_REQUIRED ACTION_: For the listing below, return the line containing "According to ML-DFT-r2SCAN, Li12La2HfTi", the line containing "According to ML-DFT-r2SCAN, Zr5SiLi2", and all lines in between, exactly as written and nothing else.

_SOURCE INFORMATION_:

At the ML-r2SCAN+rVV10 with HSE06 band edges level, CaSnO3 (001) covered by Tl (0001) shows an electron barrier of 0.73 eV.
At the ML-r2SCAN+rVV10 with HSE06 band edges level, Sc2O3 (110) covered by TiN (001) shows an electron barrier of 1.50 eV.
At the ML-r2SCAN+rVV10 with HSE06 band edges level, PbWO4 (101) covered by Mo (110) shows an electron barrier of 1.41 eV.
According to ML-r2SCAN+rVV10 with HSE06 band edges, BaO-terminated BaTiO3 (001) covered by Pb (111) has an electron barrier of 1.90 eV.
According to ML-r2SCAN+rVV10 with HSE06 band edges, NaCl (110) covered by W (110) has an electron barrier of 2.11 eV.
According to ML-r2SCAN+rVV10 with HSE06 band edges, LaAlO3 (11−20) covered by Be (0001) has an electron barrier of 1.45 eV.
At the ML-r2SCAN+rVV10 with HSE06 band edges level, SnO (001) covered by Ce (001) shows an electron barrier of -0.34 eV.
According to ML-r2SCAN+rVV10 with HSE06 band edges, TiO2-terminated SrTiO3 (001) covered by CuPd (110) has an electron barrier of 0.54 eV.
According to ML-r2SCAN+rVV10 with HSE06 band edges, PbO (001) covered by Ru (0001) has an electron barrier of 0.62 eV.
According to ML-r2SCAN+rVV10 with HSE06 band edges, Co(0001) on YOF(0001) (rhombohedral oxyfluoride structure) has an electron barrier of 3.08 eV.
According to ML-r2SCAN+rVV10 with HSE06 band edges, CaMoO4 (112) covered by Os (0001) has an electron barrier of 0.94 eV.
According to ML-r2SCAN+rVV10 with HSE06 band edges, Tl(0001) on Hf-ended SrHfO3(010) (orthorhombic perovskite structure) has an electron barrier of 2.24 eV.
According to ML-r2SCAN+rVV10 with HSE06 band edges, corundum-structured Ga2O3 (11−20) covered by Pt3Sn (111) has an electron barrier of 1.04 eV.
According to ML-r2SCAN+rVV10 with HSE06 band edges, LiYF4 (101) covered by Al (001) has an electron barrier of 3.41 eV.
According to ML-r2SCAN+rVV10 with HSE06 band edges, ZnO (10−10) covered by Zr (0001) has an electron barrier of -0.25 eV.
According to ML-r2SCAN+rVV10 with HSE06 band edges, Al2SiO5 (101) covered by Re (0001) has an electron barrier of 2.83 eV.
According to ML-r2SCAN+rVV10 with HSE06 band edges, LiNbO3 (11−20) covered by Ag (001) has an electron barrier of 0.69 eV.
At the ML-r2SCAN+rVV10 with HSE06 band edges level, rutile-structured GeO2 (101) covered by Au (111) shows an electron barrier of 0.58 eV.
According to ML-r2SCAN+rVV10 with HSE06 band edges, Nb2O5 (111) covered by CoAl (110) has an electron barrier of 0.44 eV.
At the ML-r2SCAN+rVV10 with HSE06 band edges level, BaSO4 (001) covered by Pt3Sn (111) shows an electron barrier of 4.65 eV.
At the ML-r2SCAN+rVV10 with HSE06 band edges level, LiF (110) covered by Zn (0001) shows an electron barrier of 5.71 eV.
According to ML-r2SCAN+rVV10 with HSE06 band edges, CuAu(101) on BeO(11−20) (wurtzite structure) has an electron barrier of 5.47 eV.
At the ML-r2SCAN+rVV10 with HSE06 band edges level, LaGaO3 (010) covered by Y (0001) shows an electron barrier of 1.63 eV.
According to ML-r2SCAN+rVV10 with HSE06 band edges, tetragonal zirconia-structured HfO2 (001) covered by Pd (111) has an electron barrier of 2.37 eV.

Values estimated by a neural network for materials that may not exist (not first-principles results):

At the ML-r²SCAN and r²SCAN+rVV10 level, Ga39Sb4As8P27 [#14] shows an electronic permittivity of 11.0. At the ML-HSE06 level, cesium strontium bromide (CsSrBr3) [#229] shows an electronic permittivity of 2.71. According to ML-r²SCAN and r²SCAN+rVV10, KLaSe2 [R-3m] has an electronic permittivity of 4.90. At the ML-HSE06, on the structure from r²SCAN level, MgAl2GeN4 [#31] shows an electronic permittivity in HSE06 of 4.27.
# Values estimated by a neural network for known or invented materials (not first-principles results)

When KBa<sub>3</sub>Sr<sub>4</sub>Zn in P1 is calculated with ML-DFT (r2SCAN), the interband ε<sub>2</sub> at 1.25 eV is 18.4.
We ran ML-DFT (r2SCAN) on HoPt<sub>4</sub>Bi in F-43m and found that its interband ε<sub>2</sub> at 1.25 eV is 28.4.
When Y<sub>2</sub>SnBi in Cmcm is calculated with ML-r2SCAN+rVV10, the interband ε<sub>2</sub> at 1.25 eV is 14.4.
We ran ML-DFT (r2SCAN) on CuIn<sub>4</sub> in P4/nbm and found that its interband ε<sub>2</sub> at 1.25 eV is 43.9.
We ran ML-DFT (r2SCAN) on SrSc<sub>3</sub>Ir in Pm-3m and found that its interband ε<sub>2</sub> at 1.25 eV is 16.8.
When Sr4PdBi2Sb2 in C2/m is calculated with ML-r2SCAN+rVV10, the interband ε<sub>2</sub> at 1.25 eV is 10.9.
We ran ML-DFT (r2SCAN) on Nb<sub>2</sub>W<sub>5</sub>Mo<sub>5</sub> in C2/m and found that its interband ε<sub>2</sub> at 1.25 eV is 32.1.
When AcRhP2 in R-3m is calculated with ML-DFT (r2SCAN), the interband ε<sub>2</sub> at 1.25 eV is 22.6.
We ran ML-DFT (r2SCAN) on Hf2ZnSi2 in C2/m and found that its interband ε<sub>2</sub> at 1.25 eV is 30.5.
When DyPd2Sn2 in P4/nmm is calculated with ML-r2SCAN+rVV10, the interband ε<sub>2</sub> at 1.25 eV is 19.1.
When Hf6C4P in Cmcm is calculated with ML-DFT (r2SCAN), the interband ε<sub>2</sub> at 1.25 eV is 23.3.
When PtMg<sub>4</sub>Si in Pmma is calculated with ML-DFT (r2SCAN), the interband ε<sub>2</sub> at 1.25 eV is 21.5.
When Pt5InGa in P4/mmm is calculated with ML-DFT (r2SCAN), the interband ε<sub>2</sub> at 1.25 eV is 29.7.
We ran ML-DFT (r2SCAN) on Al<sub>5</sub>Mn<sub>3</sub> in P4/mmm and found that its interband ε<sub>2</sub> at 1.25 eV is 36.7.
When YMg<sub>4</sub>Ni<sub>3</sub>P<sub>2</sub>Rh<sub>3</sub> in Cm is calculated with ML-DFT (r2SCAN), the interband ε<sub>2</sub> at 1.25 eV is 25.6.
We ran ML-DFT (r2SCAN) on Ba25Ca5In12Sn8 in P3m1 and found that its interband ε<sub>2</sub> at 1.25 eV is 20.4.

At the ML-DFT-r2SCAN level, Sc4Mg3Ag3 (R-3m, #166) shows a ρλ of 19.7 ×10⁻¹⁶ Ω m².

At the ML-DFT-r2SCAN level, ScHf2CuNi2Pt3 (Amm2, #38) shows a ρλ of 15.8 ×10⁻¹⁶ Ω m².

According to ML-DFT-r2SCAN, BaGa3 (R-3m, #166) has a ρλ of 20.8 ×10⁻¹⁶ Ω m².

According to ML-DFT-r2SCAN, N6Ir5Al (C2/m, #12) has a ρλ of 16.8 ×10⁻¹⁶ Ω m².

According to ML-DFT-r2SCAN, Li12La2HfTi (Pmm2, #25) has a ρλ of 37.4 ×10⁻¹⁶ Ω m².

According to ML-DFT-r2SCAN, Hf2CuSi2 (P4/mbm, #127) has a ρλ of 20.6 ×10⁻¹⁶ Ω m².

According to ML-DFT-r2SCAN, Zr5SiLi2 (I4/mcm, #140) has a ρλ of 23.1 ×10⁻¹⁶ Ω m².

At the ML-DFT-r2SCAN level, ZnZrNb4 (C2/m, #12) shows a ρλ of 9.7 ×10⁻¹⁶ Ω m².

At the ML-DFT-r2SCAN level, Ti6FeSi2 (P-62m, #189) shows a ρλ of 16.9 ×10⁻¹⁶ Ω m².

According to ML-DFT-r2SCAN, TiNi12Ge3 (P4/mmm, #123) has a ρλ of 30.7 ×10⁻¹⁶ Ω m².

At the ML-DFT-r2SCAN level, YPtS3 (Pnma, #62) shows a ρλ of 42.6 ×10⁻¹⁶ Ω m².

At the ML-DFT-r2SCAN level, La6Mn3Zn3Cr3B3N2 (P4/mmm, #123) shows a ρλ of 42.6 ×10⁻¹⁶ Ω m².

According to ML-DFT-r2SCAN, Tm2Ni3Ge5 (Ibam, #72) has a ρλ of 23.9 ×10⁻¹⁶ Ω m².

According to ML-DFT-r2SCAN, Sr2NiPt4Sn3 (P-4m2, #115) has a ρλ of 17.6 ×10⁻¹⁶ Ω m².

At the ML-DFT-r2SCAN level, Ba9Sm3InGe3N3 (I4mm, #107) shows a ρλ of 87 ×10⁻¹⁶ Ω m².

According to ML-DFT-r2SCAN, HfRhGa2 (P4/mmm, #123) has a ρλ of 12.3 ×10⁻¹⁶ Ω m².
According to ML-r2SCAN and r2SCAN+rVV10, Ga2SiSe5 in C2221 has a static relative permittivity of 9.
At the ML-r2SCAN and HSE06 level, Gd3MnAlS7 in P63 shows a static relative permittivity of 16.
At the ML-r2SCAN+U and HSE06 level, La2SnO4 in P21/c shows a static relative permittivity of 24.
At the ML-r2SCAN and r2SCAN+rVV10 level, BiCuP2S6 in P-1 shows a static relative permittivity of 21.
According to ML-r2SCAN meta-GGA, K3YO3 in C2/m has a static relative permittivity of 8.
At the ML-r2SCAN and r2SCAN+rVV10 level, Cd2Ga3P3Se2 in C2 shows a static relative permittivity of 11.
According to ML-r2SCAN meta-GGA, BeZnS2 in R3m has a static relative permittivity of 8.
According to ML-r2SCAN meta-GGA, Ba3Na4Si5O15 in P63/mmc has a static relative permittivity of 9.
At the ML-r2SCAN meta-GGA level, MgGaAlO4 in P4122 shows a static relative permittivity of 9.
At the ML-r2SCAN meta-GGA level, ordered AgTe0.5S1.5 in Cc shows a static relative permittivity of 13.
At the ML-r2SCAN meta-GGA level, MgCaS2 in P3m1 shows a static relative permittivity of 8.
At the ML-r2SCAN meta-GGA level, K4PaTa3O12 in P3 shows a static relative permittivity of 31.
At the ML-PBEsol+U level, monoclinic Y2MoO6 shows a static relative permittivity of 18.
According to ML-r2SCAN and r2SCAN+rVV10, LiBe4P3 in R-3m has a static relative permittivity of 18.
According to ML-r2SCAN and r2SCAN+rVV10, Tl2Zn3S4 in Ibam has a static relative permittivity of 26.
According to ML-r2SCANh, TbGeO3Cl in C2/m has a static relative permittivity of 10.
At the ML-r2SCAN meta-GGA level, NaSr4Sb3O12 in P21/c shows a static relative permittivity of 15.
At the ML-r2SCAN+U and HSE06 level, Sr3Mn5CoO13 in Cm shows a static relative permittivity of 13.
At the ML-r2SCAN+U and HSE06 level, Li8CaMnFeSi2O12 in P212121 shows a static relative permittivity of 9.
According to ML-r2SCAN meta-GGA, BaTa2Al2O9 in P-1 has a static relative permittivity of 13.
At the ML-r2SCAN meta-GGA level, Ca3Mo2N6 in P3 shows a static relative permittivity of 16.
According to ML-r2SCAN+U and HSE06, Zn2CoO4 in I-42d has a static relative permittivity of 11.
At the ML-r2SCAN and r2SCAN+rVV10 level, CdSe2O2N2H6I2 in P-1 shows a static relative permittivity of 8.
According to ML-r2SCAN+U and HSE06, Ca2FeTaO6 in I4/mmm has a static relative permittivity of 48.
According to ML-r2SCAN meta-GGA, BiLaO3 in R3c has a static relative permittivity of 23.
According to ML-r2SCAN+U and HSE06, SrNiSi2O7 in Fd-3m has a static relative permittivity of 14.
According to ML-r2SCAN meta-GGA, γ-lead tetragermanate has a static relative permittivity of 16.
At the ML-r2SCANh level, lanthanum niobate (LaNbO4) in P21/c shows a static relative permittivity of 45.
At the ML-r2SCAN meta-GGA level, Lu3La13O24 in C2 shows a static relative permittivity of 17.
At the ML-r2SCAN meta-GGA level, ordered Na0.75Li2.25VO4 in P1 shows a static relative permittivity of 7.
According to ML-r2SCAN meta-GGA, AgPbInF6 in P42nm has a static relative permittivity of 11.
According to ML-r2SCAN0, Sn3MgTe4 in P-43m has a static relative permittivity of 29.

_RESULT OF THIS TASK_:
According to ML-DFT-r2SCAN, Li12La2HfTi (Pmm2, #25) has a ρλ of 37.4 ×10⁻¹⁶ Ω m².

According to ML-DFT-r2SCAN, Hf2CuSi2 (P4/mbm, #127) has a ρλ of 20.6 ×10⁻¹⁶ Ω m².

According to ML-DFT-r2SCAN, Zr5SiLi2 (I4/mcm, #140) has a ρλ of 23.1 ×10⁻¹⁶ Ω m².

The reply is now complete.